*What you will do*.
What you return must be every line from the beginning of the data through the line holding "[ML-r²SCAN+rVV10] ordered La4C2Br2.5Cl2.5", unchanged.

*Supplied information*.
***
# Approximate values from a learned model (not first-principles results)

[ML-r2SCAN] Ga3CuPt3 (C2/m): interband part of Im ε(ω) at a photon energy of 3 eV = 11.1
[ML-r2SCAN] Ga4Zn2Ag5 (C2/m): interband part of Im ε(ω) at a photon energy of 3 eV = 9.5
[ML-r2SCAN] InRhTb4 (F-43m): interband part of Im ε(ω) at a photon energy of 3 eV = 13.5
[ML-r2SCAN] Pd6YZr (C2/m): interband part of Im ε(ω) at a photon energy of 3 eV = 18.2
[ML-r2SCAN] Pd2GaZn4Ca2Li (Pm-3m): interband part of Im ε(ω) at a photon energy of 3 eV = 7.53
[ML-r²SCAN+rVV10] ordered La4C2Br2.5Cl2.5 (Immm): interband part of Im ε(ω) at a photon energy of 3 eV = 3.16
[ML-r2SCAN] Sr3Ca3Al6Ga6Fe2 (P63/mmc): interband part of Im ε(ω) at a photon energy of 3 eV = 14.1
[ML-r2SCAN] AuPd14Sc (P4/mmm): interband part of Im ε(ω) at a photon energy of 3 eV = 11.4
***
*Task output*.
# Approximate values from a learned model (not first-principles results)

[ML-r2SCAN] Ga3CuPt3 (C2/m): interband part of Im ε(ω) at a photon energy of 3 eV = 11.1
[ML-r2SCAN] Ga4Zn2Ag5 (C2/m): interband part of Im ε(ω) at a photon energy of 3 eV = 9.5
[ML-r2SCAN] InRhTb4 (F-43m): interband part of Im ε(ω) at a photon energy of 3 eV = 13.5
[ML-r2SCAN] Pd6YZr (C2/m): interband part of Im ε(ω) at a photon energy of 3 eV = 18.2
[ML-r2SCAN] Pd2GaZn4Ca2Li (Pm-3m): interband part of Im ε(ω) at a photon energy of 3 eV = 7.53
[ML-r²SCAN+rVV10] ordered La4C2Br2.5Cl2.5 (Immm): interband part of Im ε(ω) at a photon energy of 3 eV = 3.16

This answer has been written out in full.